## [WHAT TO DO]
Look below for the line that contains "Sr site [×10²¹", then copy it and each following line exactly, through and including the line that contains "1. rutile VO2".

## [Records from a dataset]
··········
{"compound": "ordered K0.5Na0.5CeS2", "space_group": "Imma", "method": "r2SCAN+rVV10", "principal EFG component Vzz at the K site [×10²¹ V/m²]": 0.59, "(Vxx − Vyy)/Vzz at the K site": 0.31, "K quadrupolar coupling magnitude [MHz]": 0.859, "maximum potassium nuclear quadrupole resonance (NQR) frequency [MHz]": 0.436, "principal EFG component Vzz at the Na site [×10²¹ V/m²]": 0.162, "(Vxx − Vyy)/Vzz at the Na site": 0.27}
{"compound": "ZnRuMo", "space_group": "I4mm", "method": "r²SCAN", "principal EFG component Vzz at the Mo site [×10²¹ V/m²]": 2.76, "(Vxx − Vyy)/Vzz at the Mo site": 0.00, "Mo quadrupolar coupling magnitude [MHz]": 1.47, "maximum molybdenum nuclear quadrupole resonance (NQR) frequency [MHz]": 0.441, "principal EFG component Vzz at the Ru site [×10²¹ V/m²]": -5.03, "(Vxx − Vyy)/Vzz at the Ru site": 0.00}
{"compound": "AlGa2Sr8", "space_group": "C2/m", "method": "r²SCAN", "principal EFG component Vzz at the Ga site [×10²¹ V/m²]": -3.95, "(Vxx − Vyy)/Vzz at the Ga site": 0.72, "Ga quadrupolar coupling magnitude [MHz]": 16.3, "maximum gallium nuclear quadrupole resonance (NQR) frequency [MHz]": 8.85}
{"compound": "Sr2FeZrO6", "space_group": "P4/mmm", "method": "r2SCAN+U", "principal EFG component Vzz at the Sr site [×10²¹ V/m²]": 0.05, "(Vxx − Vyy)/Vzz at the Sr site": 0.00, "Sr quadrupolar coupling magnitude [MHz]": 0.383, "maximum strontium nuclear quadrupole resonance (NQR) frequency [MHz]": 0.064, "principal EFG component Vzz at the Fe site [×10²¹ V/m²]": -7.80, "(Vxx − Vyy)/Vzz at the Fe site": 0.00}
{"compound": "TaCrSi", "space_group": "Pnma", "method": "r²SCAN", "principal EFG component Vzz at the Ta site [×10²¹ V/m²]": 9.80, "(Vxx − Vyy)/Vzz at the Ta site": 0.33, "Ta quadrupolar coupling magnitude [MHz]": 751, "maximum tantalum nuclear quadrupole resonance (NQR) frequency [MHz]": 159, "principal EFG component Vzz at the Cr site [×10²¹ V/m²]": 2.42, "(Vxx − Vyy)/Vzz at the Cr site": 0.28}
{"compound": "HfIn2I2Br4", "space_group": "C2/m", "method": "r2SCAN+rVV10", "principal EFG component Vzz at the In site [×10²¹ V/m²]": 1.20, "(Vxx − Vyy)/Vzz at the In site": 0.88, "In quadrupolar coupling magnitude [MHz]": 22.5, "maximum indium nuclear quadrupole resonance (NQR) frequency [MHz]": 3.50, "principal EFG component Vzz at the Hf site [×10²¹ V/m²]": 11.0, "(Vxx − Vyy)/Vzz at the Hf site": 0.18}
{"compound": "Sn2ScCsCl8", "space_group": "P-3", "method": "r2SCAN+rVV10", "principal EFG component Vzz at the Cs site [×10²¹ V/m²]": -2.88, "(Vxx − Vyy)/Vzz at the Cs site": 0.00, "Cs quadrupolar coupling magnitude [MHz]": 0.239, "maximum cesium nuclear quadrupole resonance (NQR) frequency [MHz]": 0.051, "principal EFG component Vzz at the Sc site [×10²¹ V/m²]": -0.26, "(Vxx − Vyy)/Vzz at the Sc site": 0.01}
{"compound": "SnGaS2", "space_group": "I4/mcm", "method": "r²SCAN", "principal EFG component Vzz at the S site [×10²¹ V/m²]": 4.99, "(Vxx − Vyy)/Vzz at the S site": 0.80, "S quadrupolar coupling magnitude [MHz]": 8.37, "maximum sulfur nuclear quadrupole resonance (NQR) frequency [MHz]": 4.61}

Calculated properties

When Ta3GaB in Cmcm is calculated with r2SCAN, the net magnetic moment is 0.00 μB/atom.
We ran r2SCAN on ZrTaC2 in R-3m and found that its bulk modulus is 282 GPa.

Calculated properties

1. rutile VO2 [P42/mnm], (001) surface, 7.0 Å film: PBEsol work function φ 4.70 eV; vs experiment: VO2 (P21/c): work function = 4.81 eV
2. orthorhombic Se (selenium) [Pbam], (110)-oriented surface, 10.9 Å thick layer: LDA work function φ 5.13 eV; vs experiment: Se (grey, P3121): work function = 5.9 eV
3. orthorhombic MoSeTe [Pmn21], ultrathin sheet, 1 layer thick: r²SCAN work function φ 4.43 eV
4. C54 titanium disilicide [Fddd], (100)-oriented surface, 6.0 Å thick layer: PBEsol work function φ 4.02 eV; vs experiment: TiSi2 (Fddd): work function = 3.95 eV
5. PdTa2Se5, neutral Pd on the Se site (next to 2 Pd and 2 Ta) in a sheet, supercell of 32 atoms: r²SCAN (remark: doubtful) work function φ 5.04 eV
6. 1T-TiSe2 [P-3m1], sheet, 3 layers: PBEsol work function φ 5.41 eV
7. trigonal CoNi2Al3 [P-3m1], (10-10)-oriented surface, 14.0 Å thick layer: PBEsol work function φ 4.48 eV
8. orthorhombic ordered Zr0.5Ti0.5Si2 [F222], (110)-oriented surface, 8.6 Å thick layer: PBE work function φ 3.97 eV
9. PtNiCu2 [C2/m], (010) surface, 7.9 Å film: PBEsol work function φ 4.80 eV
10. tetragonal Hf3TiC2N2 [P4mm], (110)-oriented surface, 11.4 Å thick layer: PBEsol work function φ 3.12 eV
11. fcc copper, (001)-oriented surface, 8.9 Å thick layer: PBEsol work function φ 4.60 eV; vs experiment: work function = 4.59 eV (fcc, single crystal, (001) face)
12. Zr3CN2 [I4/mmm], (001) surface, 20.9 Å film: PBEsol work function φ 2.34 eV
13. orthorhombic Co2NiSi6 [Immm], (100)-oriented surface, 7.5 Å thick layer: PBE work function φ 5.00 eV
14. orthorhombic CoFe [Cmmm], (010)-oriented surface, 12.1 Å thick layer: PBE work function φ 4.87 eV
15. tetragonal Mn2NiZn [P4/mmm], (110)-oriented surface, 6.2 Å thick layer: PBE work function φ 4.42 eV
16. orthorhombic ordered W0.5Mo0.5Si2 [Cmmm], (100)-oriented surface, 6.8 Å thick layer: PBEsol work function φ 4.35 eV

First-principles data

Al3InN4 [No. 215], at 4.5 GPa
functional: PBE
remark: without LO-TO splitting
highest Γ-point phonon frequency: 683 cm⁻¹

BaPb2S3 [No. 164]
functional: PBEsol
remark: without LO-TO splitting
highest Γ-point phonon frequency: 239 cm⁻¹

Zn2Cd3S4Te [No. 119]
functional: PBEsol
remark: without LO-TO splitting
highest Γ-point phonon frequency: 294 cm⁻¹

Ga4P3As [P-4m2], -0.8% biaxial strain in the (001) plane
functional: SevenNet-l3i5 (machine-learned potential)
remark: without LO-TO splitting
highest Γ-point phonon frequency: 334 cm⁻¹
··········
## [WRITTEN RESPONSE]
{"compound": "Sr2FeZrO6", "space_group": "P4/mmm", "method": "r2SCAN+U", "principal EFG component Vzz at the Sr site [×10²¹ V/m²]": 0.05, "(Vxx − Vyy)/Vzz at the Sr site": 0.00, "Sr quadrupolar coupling magnitude [MHz]": 0.383, "maximum strontium nuclear quadrupole resonance (NQR) frequency [MHz]": 0.064, "principal EFG component Vzz at the Fe site [×10²¹ V/m²]": -7.80, "(Vxx − Vyy)/Vzz at the Fe site": 0.00}
{"compound": "TaCrSi", "space_group": "Pnma", "method": "r²SCAN", "principal EFG component Vzz at the Ta site [×10²¹ V/m²]": 9.80, "(Vxx − Vyy)/Vzz at the Ta site": 0.33, "Ta quadrupolar coupling magnitude [MHz]": 751, "maximum tantalum nuclear quadrupole resonance (NQR) frequency [MHz]": 159, "principal EFG component Vzz at the Cr site [×10²¹ V/m²]": 2.42, "(Vxx − Vyy)/Vzz at the Cr site": 0.28}
{"compound": "HfIn2I2Br4", "space_group": "C2/m", "method": "r2SCAN+rVV10", "principal EFG component Vzz at the In site [×10²¹ V/m²]": 1.20, "(Vxx − Vyy)/Vzz at the In site": 0.88, "In quadrupolar coupling magnitude [MHz]": 22.5, "maximum indium nuclear quadrupole resonance (NQR) frequency [MHz]": 3.50, "principal EFG component Vzz at the Hf site [×10²¹ V/m²]": 11.0, "(Vxx − Vyy)/Vzz at the Hf site": 0.18}
{"compound": "Sn2ScCsCl8", "space_group": "P-3", "method": "r2SCAN+rVV10", "principal EFG component Vzz at the Cs site [×10²¹ V/m²]": -2.88, "(Vxx − Vyy)/Vzz at the Cs site": 0.00, "Cs quadrupolar coupling magnitude [MHz]": 0.239, "maximum cesium nuclear quadrupole resonance (NQR) frequency [MHz]": 0.051, "principal EFG component Vzz at the Sc site [×10²¹ V/m²]": -0.26, "(Vxx − Vyy)/Vzz at the Sc site": 0.01}
{"compound": "SnGaS2", "space_group": "I4/mcm", "method": "r²SCAN", "principal EFG component Vzz at the S site [×10²¹ V/m²]": 4.99, "(Vxx − Vyy)/Vzz at the S site": 0.80, "S quadrupolar coupling magnitude [MHz]": 8.37, "maximum sulfur nuclear quadrupole resonance (NQR) frequency [MHz]": 4.61}

Calculated properties

When Ta3GaB in Cmcm is calculated with r2SCAN, the net magnetic moment is 0.00 μB/atom.
We ran r2SCAN on ZrTaC2 in R-3m and found that its bulk modulus is 282 GPa.

Calculated properties

1. rutile VO2 [P42/mnm], (001) surface, 7.0 Å film: PBEsol work function φ 4.70 eV; vs experiment: VO2 (P21/c): work function = 4.81 eV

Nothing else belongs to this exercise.